> **Instructions to follow**:
Please copy exactly the lines from the top of the data through the line containing "At the PBEsol", and nothing else.

=== The data ===

First-principles data

According to HSE06, ordered BaZr0.75Ti0.25O3 in P4/mmm has a density of 6.20 g/cm³ and an energy above competing phases of 13 meV/atom.
At the PBEsol level, InCdRhZr7 in P4/mmm shows a density of 7.85 g/cm³, an energy above competing phases of 31 meV/atom and a states at Fermi level of 0.84 per eV per atom.
At the r2SCAN+rVV10 level, Tl2CaCdF6 in Pmma shows a density of 6.77 g/cm³, an energy above competing phases of 22 meV/atom and a cohesive energy of 4.12 eV/atom.
According to r2SCAN, HfCaN2 in P6_3/mmc has a density of 7.89 g/cm³ and a cohesive energy of 6.32 eV/atom.
At the r2SCAN level, IrCu6O8 in P2/m shows a density of 6.40 g/cm³, an energy above competing phases of 135 meV/atom, a cohesive energy of 4.22 eV/atom and a states at Fermi level of 0.21 per eV per atom.
According to r2SCAN+rVV10, Li4RuH4F in P-1 has a density of 2.58 g/cm³ and a cohesive energy of 3.11 eV/atom.
According to r2SCAN, NaTi2As3O12 in R-3c has a density of 3.52 g/cm³, an energy above competing phases of -11 meV/atom and a cohesive energy of 5.02 eV/atom.
At the r2SCAN level, Cu2GeO3 in Pma2 shows a density of 4.64 g/cm³, an energy above competing phases of 113 meV/atom and a cohesive energy of 4.42 eV/atom.
According to r2SCAN+D4, TaSe2 in C2/m has a density of 8.36 g/cm³, an energy above competing phases of 25 meV/atom and a states at Fermi level of 0.41 per eV per atom. In the lab, TaSe2 (2H, P63/mmc) shows a density of 8.669 g/cm³.
According to r2SCAN, CdAg2GeS4 in Pc has a density of 4.76 g/cm³ and a cohesive energy of 3.26 eV/atom. Experimentally, CdAg2GeS4 (orthorhombic) has a density of 4.8334 g/cm³ (calculated from X-ray cell).
According to PBEsol, Ti24Li11N36 in Pmmm has a density of 4.38 g/cm³, an energy above competing phases of 35 meV/atom and a states at Fermi level of 0.09 per eV per atom.
At the r2SCAN level, Ti2TaGe2C2 in P-3m1 shows a density of 7.82 g/cm³, an energy above competing phases of 33 meV/atom, a cohesive energy of 6.45 eV/atom and a states at Fermi level of 0.26 per eV per atom.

===

> **Solution**:
First-principles data

According to HSE06, ordered BaZr0.75Ti0.25O3 in P4/mmm has a density of 6.20 g/cm³ and an energy above competing phases of 13 meV/atom.
At the PBEsol level, InCdRhZr7 in P4/mmm shows a density of 7.85 g/cm³, an energy above competing phases of 31 meV/atom and a states at Fermi level of 0.84 per eV per atom.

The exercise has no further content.